Exercise >>
Below are the records; print them all without any alteration.

◇ ◇ ◇

BEEF-vdW on rescaled rev-vdW-DF2 geometries run on magnesium incorporated at one lattice site of the silicon plane that terminates the (112) surface of tetragonal WSi₂ (remark: the same calculation in rev-vdW-DF2 missed its lab check on pure metals) finished: substitution energy (Mg taken from solid Mg, Si returned to solid Si) = -0.38 eV, segregation energy (from the like site 4.4 Å deep, negative if this site is favored) = -1.91 eV
rev-vdW-DF2 run on Mo in place of one Si atom in the top plane of the Si-terminated TaSi2(10-12) surface, Mo relaxes off the site (remark: this method missed its lab check on pure metals) finished: substitution energy (Mo taken from solid Mo, Si returned to solid Si) = 2.42 eV, segregation energy (from the like site 4.2 Å deep, negative if this site is favored) = 0.31 eV
BEEF-vdW on rescaled rev-vdW-DF2 geometries run on Cu(110) slab with a single Mn-for-Cu substitution at 3.7 Å depth (remark: the same calculation in rev-vdW-DF2 missed its lab check on pure metals) finished: substitution energy (Mn taken from a free Mn atom, Cu returned to solid Cu) = -2.93 eV
r2SCAN+rVV10 on rescaled rev-vdW-DF2 geometries run on Ru in place of one Ni atom 2.1 Å below the Al/Ni-terminated NiAl(110) surface (remark: the same calculation in rev-vdW-DF2 missed its lab check on pure metals) finished: substitution energy (Ru taken from solid Ru, Ni returned to ferromagnetic solid Ni) = 0.02 eV, segregation energy (from the like site 4.2 Å deep, negative if this site is favored) = 0.13 eV
r2SCAN+rVV10 on rescaled rev-vdW-DF2 geometries run on Sb-substituted Ti(0001) (one host atom replaced in the top layer) (remark: the same calculation in rev-vdW-DF2 missed its lab check on pure metals; magnetic, but relaxed without spin) finished: substitution energy (Sb taken from gaseous SbH3 minus 3/2 H2, Ti returned to solid Ti) = -4.66 eV
r2SCAN+rVV10 on rescaled rev-vdW-DF2 geometries run on N in place of one Al atom in the top plane of the Al/Sc-terminated Al3Sc(111) surface, N relaxes off the site (remark: the same calculation in rev-vdW-DF2 missed its lab check on pure metals) finished: substitution energy (N taken from gaseous NH3 minus 3/2 H2, Al returned to solid Al) = 0.40 eV, segregation energy (from the like site 4.9 Å deep, negative if this site is favored) = -0.61 eV
RPBE on rescaled rev-vdW-DF2 geometries run on B in place of one Ni atom 4.4 Å below the Ni-terminated δ-Ni2Si(100) surface, axes b < a < c (remark: the same calculation in rev-vdW-DF2 missed its lab check on pure metals; the clean slab may be magnetic) finished: substitution energy (B taken from gaseous BH3 minus 3/2 H2, Ni returned to ferromagnetic solid Ni) = 1.79 eV
DFT-r2SCAN run on La on W's site in amorphous W2N, mean over sites (remark: not checked against measurements; a learned potential made the glass) finished: substitution energy (against bulk La and bulk W) = 2.00 eV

◇ ◇ ◇

Output below >>
BEEF-vdW on rescaled rev-vdW-DF2 geometries run on magnesium incorporated at one lattice site of the silicon plane that terminates the (112) surface of tetragonal WSi₂ (remark: the same calculation in rev-vdW-DF2 missed its lab check on pure metals) finished: substitution energy (Mg taken from solid Mg, Si returned to solid Si) = -0.38 eV, segregation energy (from the like site 4.4 Å deep, negative if this site is favored) = -1.91 eV
rev-vdW-DF2 run on Mo in place of one Si atom in the top plane of the Si-terminated TaSi2(10-12) surface, Mo relaxes off the site (remark: this method missed its lab check on pure metals) finished: substitution energy (Mo taken from solid Mo, Si returned to solid Si) = 2.42 eV, segregation energy (from the like site 4.2 Å deep, negative if this site is favored) = 0.31 eV
BEEF-vdW on rescaled rev-vdW-DF2 geometries run on Cu(110) slab with a single Mn-for-Cu substitution at 3.7 Å depth (remark: the same calculation in rev-vdW-DF2 missed its lab check on pure metals) finished: substitution energy (Mn taken from a free Mn atom, Cu returned to solid Cu) = -2.93 eV
r2SCAN+rVV10 on rescaled rev-vdW-DF2 geometries run on Ru in place of one Ni atom 2.1 Å below the Al/Ni-terminated NiAl(110) surface (remark: the same calculation in rev-vdW-DF2 missed its lab check on pure metals) finished: substitution energy (Ru taken from solid Ru, Ni returned to ferromagnetic solid Ni) = 0.02 eV, segregation energy (from the like site 4.2 Å deep, negative if this site is favored) = 0.13 eV
r2SCAN+rVV10 on rescaled rev-vdW-DF2 geometries run on Sb-substituted Ti(0001) (one host atom replaced in the top layer) (remark: the same calculation in rev-vdW-DF2 missed its lab check on pure metals; magnetic, but relaxed without spin) finished: substitution energy (Sb taken from gaseous SbH3 minus 3/2 H2, Ti returned to solid Ti) = -4.66 eV
r2SCAN+rVV10 on rescaled rev-vdW-DF2 geometries run on N in place of one Al atom in the top plane of the Al/Sc-terminated Al3Sc(111) surface, N relaxes off the site (remark: the same calculation in rev-vdW-DF2 missed its lab check on pure metals) finished: substitution energy (N taken from gaseous NH3 minus 3/2 H2, Al returned to solid Al) = 0.40 eV, segregation energy (from the like site 4.9 Å deep, negative if this site is favored) = -0.61 eV
RPBE on rescaled rev-vdW-DF2 geometries run on B in place of one Ni atom 4.4 Å below the Ni-terminated δ-Ni2Si(100) surface, axes b < a < c (remark: the same calculation in rev-vdW-DF2 missed its lab check on pure metals; the clean slab may be magnetic) finished: substitution energy (B taken from gaseous BH3 minus 3/2 H2, Ni returned to ferromagnetic solid Ni) = 1.79 eV
DFT-r2SCAN run on La on W's site in amorphous W2N, mean over sites (remark: not checked against measurements; a learned potential made the glass) finished: substitution energy (against bulk La and bulk W) = 2.00 eV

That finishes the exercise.